TRY IT: If a line in the records below contains "gives", copy that line.

"""

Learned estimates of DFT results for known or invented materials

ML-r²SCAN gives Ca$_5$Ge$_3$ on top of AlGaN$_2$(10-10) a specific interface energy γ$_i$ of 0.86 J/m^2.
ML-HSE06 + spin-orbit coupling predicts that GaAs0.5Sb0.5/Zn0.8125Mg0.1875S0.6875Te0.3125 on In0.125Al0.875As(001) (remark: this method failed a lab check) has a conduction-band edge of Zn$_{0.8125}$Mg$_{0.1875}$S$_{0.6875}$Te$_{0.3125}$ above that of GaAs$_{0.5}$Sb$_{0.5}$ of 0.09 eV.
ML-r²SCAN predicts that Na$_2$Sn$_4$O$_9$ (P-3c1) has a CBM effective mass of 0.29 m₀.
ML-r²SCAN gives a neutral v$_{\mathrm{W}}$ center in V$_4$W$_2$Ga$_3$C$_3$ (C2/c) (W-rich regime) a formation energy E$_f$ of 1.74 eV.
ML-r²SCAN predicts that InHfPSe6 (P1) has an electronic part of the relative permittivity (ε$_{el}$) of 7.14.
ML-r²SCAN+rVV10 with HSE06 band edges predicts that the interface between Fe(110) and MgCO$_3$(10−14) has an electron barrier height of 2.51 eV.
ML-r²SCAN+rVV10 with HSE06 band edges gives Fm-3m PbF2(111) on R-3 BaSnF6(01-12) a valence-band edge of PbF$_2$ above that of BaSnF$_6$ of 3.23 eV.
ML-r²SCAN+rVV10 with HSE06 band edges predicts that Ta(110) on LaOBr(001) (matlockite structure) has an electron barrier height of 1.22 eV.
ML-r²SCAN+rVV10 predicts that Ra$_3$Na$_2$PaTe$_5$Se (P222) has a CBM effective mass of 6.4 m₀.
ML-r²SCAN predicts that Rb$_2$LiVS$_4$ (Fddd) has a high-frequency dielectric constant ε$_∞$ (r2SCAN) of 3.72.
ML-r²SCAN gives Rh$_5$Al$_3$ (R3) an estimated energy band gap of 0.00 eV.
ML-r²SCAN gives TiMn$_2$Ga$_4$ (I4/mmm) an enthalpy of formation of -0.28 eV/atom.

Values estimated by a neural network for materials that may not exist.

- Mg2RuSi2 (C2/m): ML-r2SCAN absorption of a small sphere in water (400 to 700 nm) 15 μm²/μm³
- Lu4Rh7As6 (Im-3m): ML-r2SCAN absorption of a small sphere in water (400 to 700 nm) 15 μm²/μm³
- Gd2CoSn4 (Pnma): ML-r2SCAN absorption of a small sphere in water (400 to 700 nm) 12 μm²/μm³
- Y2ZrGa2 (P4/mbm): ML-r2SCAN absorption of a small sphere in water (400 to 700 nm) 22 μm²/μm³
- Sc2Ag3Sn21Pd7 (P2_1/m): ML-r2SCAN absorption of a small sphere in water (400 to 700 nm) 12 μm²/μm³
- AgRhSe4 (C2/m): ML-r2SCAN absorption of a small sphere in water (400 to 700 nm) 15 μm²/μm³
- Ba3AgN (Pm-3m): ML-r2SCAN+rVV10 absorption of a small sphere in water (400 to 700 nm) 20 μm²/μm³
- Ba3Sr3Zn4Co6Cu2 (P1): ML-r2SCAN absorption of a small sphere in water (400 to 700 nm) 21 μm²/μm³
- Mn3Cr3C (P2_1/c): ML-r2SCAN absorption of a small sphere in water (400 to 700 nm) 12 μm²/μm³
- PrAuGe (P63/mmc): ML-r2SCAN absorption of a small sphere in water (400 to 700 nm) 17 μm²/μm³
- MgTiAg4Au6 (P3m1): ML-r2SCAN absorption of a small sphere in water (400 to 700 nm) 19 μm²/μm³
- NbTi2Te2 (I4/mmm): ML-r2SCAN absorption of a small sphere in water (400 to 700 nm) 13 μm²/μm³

"""

COMPLETED EXERCISE:
ML-r²SCAN gives Ca$_5$Ge$_3$ on top of AlGaN$_2$(10-10) a specific interface energy γ$_i$ of 0.86 J/m^2.
ML-r²SCAN gives a neutral v$_{\mathrm{W}}$ center in V$_4$W$_2$Ga$_3$C$_3$ (C2/c) (W-rich regime) a formation energy E$_f$ of 1.74 eV.
ML-r²SCAN+rVV10 with HSE06 band edges gives Fm-3m PbF2(111) on R-3 BaSnF6(01-12) a valence-band edge of PbF$_2$ above that of BaSnF$_6$ of 3.23 eV.
ML-r²SCAN gives Rh$_5$Al$_3$ (R3) an estimated energy band gap of 0.00 eV.
ML-r²SCAN gives TiMn$_2$Ga$_4$ (I4/mmm) an enthalpy of formation of -0.28 eV/atom.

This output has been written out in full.